Exercise:
All of the data must be returned word for word.

[[ Data for the task open ]]

First-principles data

According to DFT (PBEsol), orthorhombic AlGaNSb [Pmm2] has a cell volume per atom of 18.4 Å^3/atom.

According to DFT (PBE), rhombohedral ordered Hf₀.₅Zr₀.₅S₂ [R3̄m] has an E_f of -1.38 eV atom⁻¹.

According to MACE-MPA-0 (machine-learned potential), tetragonal CoW₄P [P4/mcc] has an elastic modulus C44 of 119.0 GPa, a Poisson's ratio (Hill) of 0.328, a longitudinal sound velocity vl (polycrystalline) of 5.011 km/s, a polycrystalline transverse sound velocity of 2.533 km/s and a ΘD (elastic) of 353.1 K.

At the Stillinger-Weber (force field) level, Cd3ZnS2Se2 [Pm] (-1.5% uniaxial strain along [010]) shows a cell volume per atom of 24.7 Å^3/atom.

According to DFT (PBEsol), Mg2CdZn3O6 [Pmmm] (+1.6% biaxial strain in the (001) plane) has a theoretical band gap of 0.73 eV.

According to PBE+D3(BJ), a sheet of SrBrI has a mh* (harmonic average over directions) of 0.886 m_e.

At the HSE06 hybrid DFT level, trigonal SnWS₃Se [P3m1] (remark: doubtful: the step to a band edge, which was taken from another method's bands, may not hold here) shows a theoretical band gap of 0.34 eV.

According to rSCAN, tetragonal Cu₃Te₂ [P4mm] (remark: doubtful: it includes the strain energy of another functional's geometry) has an E_f of -0.05 eV atom⁻¹.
DFT results

At the SCAN level, orthorhombic GeSiO$_{4}$ (Cmmm, orthorhombic) shows a calculated minimum direct band gap of 3.577 eV.
At the PET-OMAD-S (machine-learned potential) level, hexagonal TaVN$_{2}$ (P$\bar{6}$m2, hexagonal) (biaxially strained by +1% in the (0001) plane) shows a lowest optical phonon frequency at Γ (imaginary shown as negative) of 210.8 cm^-1.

[[ Data for the task closed ]]

Solution to the problem:
First-principles data

According to DFT (PBEsol), orthorhombic AlGaNSb [Pmm2] has a cell volume per atom of 18.4 Å^3/atom.

According to DFT (PBE), rhombohedral ordered Hf₀.₅Zr₀.₅S₂ [R3̄m] has an E_f of -1.38 eV atom⁻¹.

According to MACE-MPA-0 (machine-learned potential), tetragonal CoW₄P [P4/mcc] has an elastic modulus C44 of 119.0 GPa, a Poisson's ratio (Hill) of 0.328, a longitudinal sound velocity vl (polycrystalline) of 5.011 km/s, a polycrystalline transverse sound velocity of 2.533 km/s and a ΘD (elastic) of 353.1 K.

At the Stillinger-Weber (force field) level, Cd3ZnS2Se2 [Pm] (-1.5% uniaxial strain along [010]) shows a cell volume per atom of 24.7 Å^3/atom.

According to DFT (PBEsol), Mg2CdZn3O6 [Pmmm] (+1.6% biaxial strain in the (001) plane) has a theoretical band gap of 0.73 eV.

According to PBE+D3(BJ), a sheet of SrBrI has a mh* (harmonic average over directions) of 0.886 m_e.

At the HSE06 hybrid DFT level, trigonal SnWS₃Se [P3m1] (remark: doubtful: the step to a band edge, which was taken from another method's bands, may not hold here) shows a theoretical band gap of 0.34 eV.

According to rSCAN, tetragonal Cu₃Te₂ [P4mm] (remark: doubtful: it includes the strain energy of another functional's geometry) has an E_f of -0.05 eV atom⁻¹.
DFT results

At the SCAN level, orthorhombic GeSiO$_{4}$ (Cmmm, orthorhombic) shows a calculated minimum direct band gap of 3.577 eV.
At the PET-OMAD-S (machine-learned potential) level, hexagonal TaVN$_{2}$ (P$\bar{6}$m2, hexagonal) (biaxially strained by +1% in the (0001) plane) shows a lowest optical phonon frequency at Γ (imaginary shown as negative) of 210.8 cm^-1.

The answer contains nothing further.